* Task prompt *
Retype every line of the records exactly.

* Exercise input *
==*==

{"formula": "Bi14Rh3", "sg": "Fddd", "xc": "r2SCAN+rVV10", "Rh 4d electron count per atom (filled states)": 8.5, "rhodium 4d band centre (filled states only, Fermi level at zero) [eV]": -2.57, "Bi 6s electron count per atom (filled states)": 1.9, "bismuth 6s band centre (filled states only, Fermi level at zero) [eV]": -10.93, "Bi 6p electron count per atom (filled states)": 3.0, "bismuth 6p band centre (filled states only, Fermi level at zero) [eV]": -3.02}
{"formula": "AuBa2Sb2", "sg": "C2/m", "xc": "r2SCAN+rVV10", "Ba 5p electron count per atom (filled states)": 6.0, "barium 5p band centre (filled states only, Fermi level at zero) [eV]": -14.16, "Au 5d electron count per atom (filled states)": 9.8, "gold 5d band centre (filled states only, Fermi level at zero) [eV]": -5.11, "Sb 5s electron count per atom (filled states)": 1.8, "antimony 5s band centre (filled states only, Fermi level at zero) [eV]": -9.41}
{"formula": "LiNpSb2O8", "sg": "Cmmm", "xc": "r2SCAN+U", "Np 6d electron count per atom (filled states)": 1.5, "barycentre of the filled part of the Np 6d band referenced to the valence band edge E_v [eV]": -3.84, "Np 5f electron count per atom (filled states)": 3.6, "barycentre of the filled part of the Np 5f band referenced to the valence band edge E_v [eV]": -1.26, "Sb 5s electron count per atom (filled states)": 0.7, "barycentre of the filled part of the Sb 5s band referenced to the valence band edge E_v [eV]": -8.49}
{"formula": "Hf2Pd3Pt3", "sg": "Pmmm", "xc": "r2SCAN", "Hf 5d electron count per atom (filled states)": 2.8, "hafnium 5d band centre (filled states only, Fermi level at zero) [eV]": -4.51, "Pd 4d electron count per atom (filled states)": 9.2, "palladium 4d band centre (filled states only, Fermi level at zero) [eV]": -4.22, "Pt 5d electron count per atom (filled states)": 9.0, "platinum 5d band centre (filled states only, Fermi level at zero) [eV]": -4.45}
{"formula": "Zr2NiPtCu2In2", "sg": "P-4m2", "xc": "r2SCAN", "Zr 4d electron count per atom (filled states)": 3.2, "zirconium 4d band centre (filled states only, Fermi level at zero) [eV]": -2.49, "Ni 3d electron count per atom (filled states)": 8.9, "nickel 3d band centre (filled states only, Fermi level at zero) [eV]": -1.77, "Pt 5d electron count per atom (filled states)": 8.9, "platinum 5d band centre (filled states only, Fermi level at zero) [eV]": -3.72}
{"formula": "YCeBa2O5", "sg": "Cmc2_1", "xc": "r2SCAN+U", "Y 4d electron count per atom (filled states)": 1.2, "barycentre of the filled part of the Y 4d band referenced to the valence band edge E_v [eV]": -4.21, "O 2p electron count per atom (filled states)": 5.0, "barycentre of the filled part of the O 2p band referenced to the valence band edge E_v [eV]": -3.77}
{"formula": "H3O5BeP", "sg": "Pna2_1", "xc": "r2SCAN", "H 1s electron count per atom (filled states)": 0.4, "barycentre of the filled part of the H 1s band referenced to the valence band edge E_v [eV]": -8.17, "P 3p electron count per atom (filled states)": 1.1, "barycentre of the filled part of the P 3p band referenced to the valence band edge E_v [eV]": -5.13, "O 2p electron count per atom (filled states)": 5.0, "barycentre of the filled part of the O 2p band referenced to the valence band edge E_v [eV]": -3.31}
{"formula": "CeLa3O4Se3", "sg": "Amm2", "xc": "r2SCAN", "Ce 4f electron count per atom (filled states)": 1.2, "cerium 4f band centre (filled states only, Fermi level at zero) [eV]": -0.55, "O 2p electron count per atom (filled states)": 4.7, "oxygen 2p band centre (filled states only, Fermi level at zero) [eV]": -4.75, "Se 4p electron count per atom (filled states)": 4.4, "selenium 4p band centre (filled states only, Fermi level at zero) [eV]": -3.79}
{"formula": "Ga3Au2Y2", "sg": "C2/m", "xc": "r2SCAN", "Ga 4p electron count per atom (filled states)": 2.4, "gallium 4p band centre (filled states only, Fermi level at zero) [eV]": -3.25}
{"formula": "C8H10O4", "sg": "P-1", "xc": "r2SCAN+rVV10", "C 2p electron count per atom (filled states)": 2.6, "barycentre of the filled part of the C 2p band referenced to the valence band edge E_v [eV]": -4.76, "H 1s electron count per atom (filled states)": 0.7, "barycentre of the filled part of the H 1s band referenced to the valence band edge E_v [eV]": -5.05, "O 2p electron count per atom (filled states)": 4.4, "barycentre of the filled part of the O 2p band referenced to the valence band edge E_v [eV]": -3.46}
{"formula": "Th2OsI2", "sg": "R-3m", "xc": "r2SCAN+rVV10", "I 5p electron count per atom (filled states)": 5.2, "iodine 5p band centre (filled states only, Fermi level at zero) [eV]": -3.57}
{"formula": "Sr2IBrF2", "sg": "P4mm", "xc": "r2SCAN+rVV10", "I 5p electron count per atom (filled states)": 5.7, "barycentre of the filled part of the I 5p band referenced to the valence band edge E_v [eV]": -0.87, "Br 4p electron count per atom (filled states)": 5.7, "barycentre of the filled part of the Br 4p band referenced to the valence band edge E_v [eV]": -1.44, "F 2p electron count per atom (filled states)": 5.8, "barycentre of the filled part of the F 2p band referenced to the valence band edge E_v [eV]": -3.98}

==*==

* Solution to the problem *
{"formula": "Bi14Rh3", "sg": "Fddd", "xc": "r2SCAN+rVV10", "Rh 4d electron count per atom (filled states)": 8.5, "rhodium 4d band centre (filled states only, Fermi level at zero) [eV]": -2.57, "Bi 6s electron count per atom (filled states)": 1.9, "bismuth 6s band centre (filled states only, Fermi level at zero) [eV]": -10.93, "Bi 6p electron count per atom (filled states)": 3.0, "bismuth 6p band centre (filled states only, Fermi level at zero) [eV]": -3.02}
{"formula": "AuBa2Sb2", "sg": "C2/m", "xc": "r2SCAN+rVV10", "Ba 5p electron count per atom (filled states)": 6.0, "barium 5p band centre (filled states only, Fermi level at zero) [eV]": -14.16, "Au 5d electron count per atom (filled states)": 9.8, "gold 5d band centre (filled states only, Fermi level at zero) [eV]": -5.11, "Sb 5s electron count per atom (filled states)": 1.8, "antimony 5s band centre (filled states only, Fermi level at zero) [eV]": -9.41}
{"formula": "LiNpSb2O8", "sg": "Cmmm", "xc": "r2SCAN+U", "Np 6d electron count per atom (filled states)": 1.5, "barycentre of the filled part of the Np 6d band referenced to the valence band edge E_v [eV]": -3.84, "Np 5f electron count per atom (filled states)": 3.6, "barycentre of the filled part of the Np 5f band referenced to the valence band edge E_v [eV]": -1.26, "Sb 5s electron count per atom (filled states)": 0.7, "barycentre of the filled part of the Sb 5s band referenced to the valence band edge E_v [eV]": -8.49}
{"formula": "Hf2Pd3Pt3", "sg": "Pmmm", "xc": "r2SCAN", "Hf 5d electron count per atom (filled states)": 2.8, "hafnium 5d band centre (filled states only, Fermi level at zero) [eV]": -4.51, "Pd 4d electron count per atom (filled states)": 9.2, "palladium 4d band centre (filled states only, Fermi level at zero) [eV]": -4.22, "Pt 5d electron count per atom (filled states)": 9.0, "platinum 5d band centre (filled states only, Fermi level at zero) [eV]": -4.45}
{"formula": "Zr2NiPtCu2In2", "sg": "P-4m2", "xc": "r2SCAN", "Zr 4d electron count per atom (filled states)": 3.2, "zirconium 4d band centre (filled states only, Fermi level at zero) [eV]": -2.49, "Ni 3d electron count per atom (filled states)": 8.9, "nickel 3d band centre (filled states only, Fermi level at zero) [eV]": -1.77, "Pt 5d electron count per atom (filled states)": 8.9, "platinum 5d band centre (filled states only, Fermi level at zero) [eV]": -3.72}
{"formula": "YCeBa2O5", "sg": "Cmc2_1", "xc": "r2SCAN+U", "Y 4d electron count per atom (filled states)": 1.2, "barycentre of the filled part of the Y 4d band referenced to the valence band edge E_v [eV]": -4.21, "O 2p electron count per atom (filled states)": 5.0, "barycentre of the filled part of the O 2p band referenced to the valence band edge E_v [eV]": -3.77}
{"formula": "H3O5BeP", "sg": "Pna2_1", "xc": "r2SCAN", "H 1s electron count per atom (filled states)": 0.4, "barycentre of the filled part of the H 1s band referenced to the valence band edge E_v [eV]": -8.17, "P 3p electron count per atom (filled states)": 1.1, "barycentre of the filled part of the P 3p band referenced to the valence band edge E_v [eV]": -5.13, "O 2p electron count per atom (filled states)": 5.0, "barycentre of the filled part of the O 2p band referenced to the valence band edge E_v [eV]": -3.31}
{"formula": "CeLa3O4Se3", "sg": "Amm2", "xc": "r2SCAN", "Ce 4f electron count per atom (filled states)": 1.2, "cerium 4f band centre (filled states only, Fermi level at zero) [eV]": -0.55, "O 2p electron count per atom (filled states)": 4.7, "oxygen 2p band centre (filled states only, Fermi level at zero) [eV]": -4.75, "Se 4p electron count per atom (filled states)": 4.4, "selenium 4p band centre (filled states only, Fermi level at zero) [eV]": -3.79}
{"formula": "Ga3Au2Y2", "sg": "C2/m", "xc": "r2SCAN", "Ga 4p electron count per atom (filled states)": 2.4, "gallium 4p band centre (filled states only, Fermi level at zero) [eV]": -3.25}
{"formula": "C8H10O4", "sg": "P-1", "xc": "r2SCAN+rVV10", "C 2p electron count per atom (filled states)": 2.6, "barycentre of the filled part of the C 2p band referenced to the valence band edge E_v [eV]": -4.76, "H 1s electron count per atom (filled states)": 0.7, "barycentre of the filled part of the H 1s band referenced to the valence band edge E_v [eV]": -5.05, "O 2p electron count per atom (filled states)": 4.4, "barycentre of the filled part of the O 2p band referenced to the valence band edge E_v [eV]": -3.46}
{"formula": "Th2OsI2", "sg": "R-3m", "xc": "r2SCAN+rVV10", "I 5p electron count per atom (filled states)": 5.2, "iodine 5p band centre (filled states only, Fermi level at zero) [eV]": -3.57}
{"formula": "Sr2IBrF2", "sg": "P4mm", "xc": "r2SCAN+rVV10", "I 5p electron count per atom (filled states)": 5.7, "barycentre of the filled part of the I 5p band referenced to the valence band edge E_v [eV]": -0.87, "Br 4p electron count per atom (filled states)": 5.7, "barycentre of the filled part of the Br 4p band referenced to the valence band edge E_v [eV]": -1.44, "F 2p electron count per atom (filled states)": 5.8, "barycentre of the filled part of the F 2p band referenced to the valence band edge E_v [eV]": -3.98}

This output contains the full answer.